▶ WHAT NEEDS TO BE DONE
The required output is the lines below from the line containing "ML-r2SCAN meta-GGA run on Hf₃InFeRu₄Pt₃" to the line containing "ML-r2SCAN meta-GGA run on Zr3Ni5", inclusive, retyped exactly. No other lines belong in it.

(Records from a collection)
formula	space group	case	theory	E$_{surf}$ [J m-2]
Y4Se3Po2	C2/m	(101) surface	ML-DFT-r2SCAN	0.39
Cs$_{2}$VSbSeS$_{4}$ (015)	Pnma, no. 62	-	ML-r²SCAN+rVV10	0.23
AlO(BrO$_{3}$)	I$\bar{4}$, no. 82	(110)-oriented surface	ML-r²SCAN+rVV10	0.37
Sc$_{2}$NiBi (10$\bar{1}$0)	P6$_{3}$/mmc, no. 194	-	ML-DFT-r2SCAN	0.83
SrZn2Sb2	I4/mmm	(001) surface	ML-r²SCAN+rVV10	0.50
YAgTe2	P2/m	(111) surface	ML-r²SCAN+rVV10	0.45
LaRh$_{6}$Pb$_{4}$ (20$\bar{2}$1)	P$\bar{6}$m2, no. 187	-	ML-DFT-r2SCAN	1.11
MnCoPdSe$_{4}$ (011)	Pmmn, no. 59	-	ML-DFT-r2SCAN	0.43
Cu$_{6}$ZnGe (0001)	P$\bar{6}$m2, no. 187	-	ML-DFT-r2SCAN	1.22
iridium triarsenide (100)	Im$\bar{3}$, no. 204	-	ML-DFT-r2SCAN	1.33
Ba$_{5}$Au$_{2}$ (312)	C2/c, no. 15	-	ML-DFT-r2SCAN	0.38
BaSr$_{2}$Zn$_{2}$ (110)	P4/mbm, no. 127	-	ML-DFT-r2SCAN	0.50
KNaO2	R-3m	(0001) surface	ML-DFT-r2SCAN	0.54
Ce3YN4	Cmmm	(010) surface	ML-DFT-r2SCAN	0.93
indium(II) selenide (021)	P6$_{3}$/mmc, no. 194	-	ML-DFT-r2SCAN	0.43
MgHgSi (110)	F$\bar{4}$3m, no. 216	-	ML-DFT-r2SCAN	0.57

Properties predicted by machine learning for known or invented materials

We ran ML-r2SCAN+rVV10 on trigonal YYb₂La₂Sb₃Te₁₁ (P3m1, No. 156) and found that its F_vib including zero-point energy at 50 K is 15 meV atom⁻¹.

When La2Zn6Ge3 (P-62m) is calculated with ML-r2SCAN, the F_vib including zero-point energy at 50 K is 24 meV atom⁻¹.

We ran ML-r2SCAN on triclinic Ga₇BiSi₈O₂₈ (P1, No. 1) and found that its F_vib including zero-point energy at 50 K is 89 meV atom⁻¹.

We ran ML-r2SCAN+rVV10 on orthorhombic SnFeS₃ (Pnma, No. 62) and found that its F_vib including zero-point energy at 50 K is 36 meV atom⁻¹.

When monoclinic Ca₅SrSe₆ (C2/m, No. 12) is calculated with ML-r2SCAN+rVV10, the F_vib including zero-point energy at 50 K is 27 meV atom⁻¹.

When monoclinic NiTiFr₂O₅ (Pc, No. 7) is calculated with ML-r2SCAN+rVV10, the F_vib including zero-point energy at 50 K is 56 meV atom⁻¹.

We ran ML-r2SCAN on trigonal KMgAu₃C₆N₆ (P312, No. 149) and found that its F_vib including zero-point energy at 50 K is 89 meV atom⁻¹.

We ran ML-r2SCAN on tetragonal Tl₂SrF₈ (I422, No. 97) and found that its F_vib including zero-point energy at 50 K is 41 meV atom⁻¹.

We ran ML-r2SCAN+rVV10 on tetragonal BiCdLuS₄ (P4̄m2, No. 115) and found that its F_vib including zero-point energy at 50 K is 30 meV atom⁻¹.

We ran ML-r2SCAN on triclinic Al₂Ga₂Ag₇ (P1̄, No. 2) and found that its F_vib including zero-point energy at 50 K is 23 meV atom⁻¹.

We ran ML-r2SCAN+rVV10 on HgMg7Te8 (F-43m) and found that its F_vib including zero-point energy at 50 K is 26 meV atom⁻¹.

When Si8C6O7 (P-31m) is calculated with ML-r2SCAN, the F_vib including zero-point energy at 50 K is 111 meV atom⁻¹.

Approximate values from a learned model for materials that may not exist:

Compound & Symmetry & Functional & Result \\
\hline
Al$_{3}$SnGeSb$_{3}$ & #160 & ML-r2SCAN+rVV10 shifted to the HSE06 gap & refractive index n in the crystallographic c direction at λ = 589 nm 4.50 \\
Ca3BeGe5 & Amm2 & ML-r²SCAN & density of states at the Fermi energy 0.309 per eV per atom \\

Surrogate-model predictions for real and hypothetical materials:

ML-r²SCAN+rVV10 run on La₈NbS₂ [C2/m] finished: cohesive energy = 4.95 eV/atom
ML-r2SCAN meta-GGA run on SrCaTa₄Ge₈O₂₈ [P1] finished: cohesive energy = 5.89 eV/atom
ML-r2SCAN meta-GGA run on ZrNi₅ [F4̄3m] finished: cohesive energy = 5.13 eV/atom
ML-r2SCAN meta-GGA run on Ca18Y15Cr8N5 [P3m1] finished: cohesive energy = 3.63 eV/atom
ML-r2SCAN meta-GGA run on TiCo4C5 [P-6m2] finished: cohesive energy = 6.03 eV/atom
ML-r2SCAN meta-GGA run on K₃Na₃Y₂Te₆ [Ccce] finished: cohesive energy = 3.38 eV/atom
ML-r2SCAN meta-GGA run on Hf₃InFeRu₄Pt₃ [R3̄m] finished: cohesive energy = 6.37 eV/atom
ML-r2SCAN meta-GGA run on Zr3Ni5 [Cmcm] finished: cohesive energy = 5.48 eV/atom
According to ML-HSE06 hybrid DFT, amorphous Ge23As37S40 (remark: a learned potential made the glass) has an estimated energy gap excluding band tails of 2.13 eV. At the ML-HSE06 hybrid DFT level, amorphous SiMgTiON (23 at.% Si, 14.9 at.% Mg, 2.4 at.% Ti, 47.8 at.% O and 11.9 at.% N) (remark: a learned potential made the glass) shows an estimated Eg including tail states of 3.75 eV. At the ML-HSE06 hybrid DFT level, amorphous S18Sb8Si8As50Se16 (remark: a learned potential made the glass) shows an estimated energy gap excluding band tails of 1.93 eV. At the ML-r2SCAN meta-GGA level, amorphous Sb47La40Y13 oxide (remark: a learned potential made the glass) shows an estimated Eg including tail states of 3.30 eV.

- AgSnSe₈ (P1̄): ML-r2SCAN+rVV10 shear modulus 11 GPa
- Yb(OH)₂Cl (Pnma): ML-hybrid DFT (HSE06) shear modulus 35 GPa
1. CuZn (110) coating on C (110) (diamond structure): ML-r2SCAN+rVV10 separation between the metal and substrate slabs 1.81 Å
2. RbCdSbRuCl₁₁ in Cmcm: ML-r2SCAN+rVV10 ΘD 168 K
3. SrSc₂Si₃O₁₀ in P2₁/m, temp. 300 K: ML-r²SCAN mode-heat-capacity-weighted average anharmonic linewidth as a percentage of frequency 1.45
4. Sc₇Sn₃Zr₂ in Cmmm: ML-r²SCAN reflectivity (633 nm) 50.2 %
5. AlAs/InGaAs (In content 62.5%) heterostructure on a (001) InAs₀.₅P₀.₅ substrate: ML-HSE06 + SOC estimated Eg(AlAs) 1.45 eV
6. CaLa₈Tl₃Ni₄ in P4̄3m: ML-r²SCAN reflectivity (633 nm) 54.2 %
7. Rh₆Ag₅Ge in Cmmm: ML-r²SCAN abs. cross section per particle volume (small sphere in water, 400–700 nm) 18.5 μm²/μm³
8. BaGd₂SrO₅ in Immm: ML-r²SCAN E(lowest non-FM order) − E(FM) -5 meV per magnetic atom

formula; symmetry; system; functional; remark; result
Cl2GeS; Pnna; (0 0 1) surface plane; ML-RPBE; -; ΔE_H (RPBE) 1.35 eV
BaGe3Hg3O11; Ima2; -; ML-r²SCAN, quasi-harmonic to first order; -; mean linear thermal expansion coefficient at 300 K from r2SCAN 7.6 ppm/°C
a-Ge27Ga10Se46Te17; -; -; an ML model of a learned potential; -; density ρ 4.66 g/cc
B8BeC3O22Sb3; R-3; (0001) surface plane; ML-r2SCAN meta-GGA; -; E_vac − E_VBM 5.73 eV
Tl2RbScCl6 (thallium rubidium scandium chloride); Fm-3m; -; ML-r2SCAN meta-GGA; -; enthalpy of formation -1.96 eV/atom
Ba2DyO6Sb; P21/c; -; ML-r2SCAN meta-GGA; without LO-TO splitting; maximum zone-center phonon frequency (no LO-TO splitting) 762 cm-1
CuP2Se; Pbca; N dopant on a Se site (NSe); ML-HSE06 hybrid DFT; further charges may be stable; E(-/0) - E_VBM 0.46 eV
K4P2O6; P-3m1; F on O's site, in the growth that favours it most; ML-r²SCAN with HSE06 band edges; further charges may be stable; formation energy for EF in the middle of the band gap 1.36 eV
Tc7Co intermetallic; Im-3m; paired Co-on-Tc and Tc-on-Co antisites, charge: 0; ML-r2SCAN meta-GGA; -; formation energy of a close antisite pair -0.15 eV
LiTl(100) (Pm-3m)/CdS(100) (F-43m) stack; -; -; ML-r²SCAN+rVV10 with HSE06 band edges; this method failed a lab check; n-type barrier height 0.03 eV
AlFMn7O14Pb2Sn2; P-1; -; ML-r2SCAN meta-GGA; without LO-TO splitting; maximum zone-center phonon frequency (no LO-TO splitting) 738 cm-1
Sb(0001)–ZrO2(210) (polar orthorhombic hafnia type) interface; -; -; ML-r²SCAN+rVV10; this method failed a lab check; interfacial work of separation 0.47 J m⁻²
a-Si33Ga6Se26Te35; -; -; ML-r²SCAN+D3; a learned potential made the glass; estimated electronic gap not counting tail states 1.63 eV
ruthenium in hexagonal close-packed cobalt at 900 K; -; -; ML-r2SCAN meta-GGA; -; grain-boundary segregation free energy ΔG_seg -0.20 eV
Ag2HgS2; P21/c; (22-1) surface, from the bulk band edges; ML-r²SCAN+rVV10; -; E_vac − E_VBM 5.70 eV
Ra2La3TaSe3O15; Pnma; -; ML-r2SCAN meta-GGA; -; ion-clamped dielectric constant (r²SCAN) 3.82
Ba2AlNbO6 (barium aluminum niobium oxide); Fm-3m; (2 1 1) surface plane, from the bulk band edges; ML-HSE06 hybrid DFT; -; E_vac − E_VBM 6.82 eV
ZrS3 monolayer contacted by ZrN(100); -; -; ML-r²SCAN+rVV10 with HSE06 band edges; this method failed a lab check; n-type barrier height 0.19 eV
NiPtZnAl; F-43m; Al migration by the interstitial mechanism, path: the easiest; ML-r²SCAN on a learned potential's paths; -; migration energy 0.51 eV
CaIn2 intermetallic; Imma; (0 1 1) surface plane; an ML model of the study of adsorption in HSE06+D4 (starting from r²SCAN+rVV10's structures); -; O* adsorption energy ΔE_ads (hybrid DFT, HSE06+D4) -0.98 eV
CoCr2GeO6; R3; -; ML-HSE06 hybrid DFT; -; estimated bandgap 4.06 eV
LiBi2; C2/m; -; ML-r²SCAN+rVV10; -; enthalpy of formation -0.19 eV/atom
Y2CuAl8 intermetallic; P4/mmm; -; ML-r2SCAN meta-GGA; -; ωp 4.86 eV
CaO6PdTe; P-31c; -; ML-r2SCAN meta-GGA; -; enthalpy of formation -1.51 eV/atom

▶ REPLY
ML-r2SCAN meta-GGA run on Hf₃InFeRu₄Pt₃ [R3̄m] finished: cohesive energy = 6.37 eV/atom
ML-r2SCAN meta-GGA run on Zr3Ni5 [Cmcm] finished: cohesive energy = 5.48 eV/atom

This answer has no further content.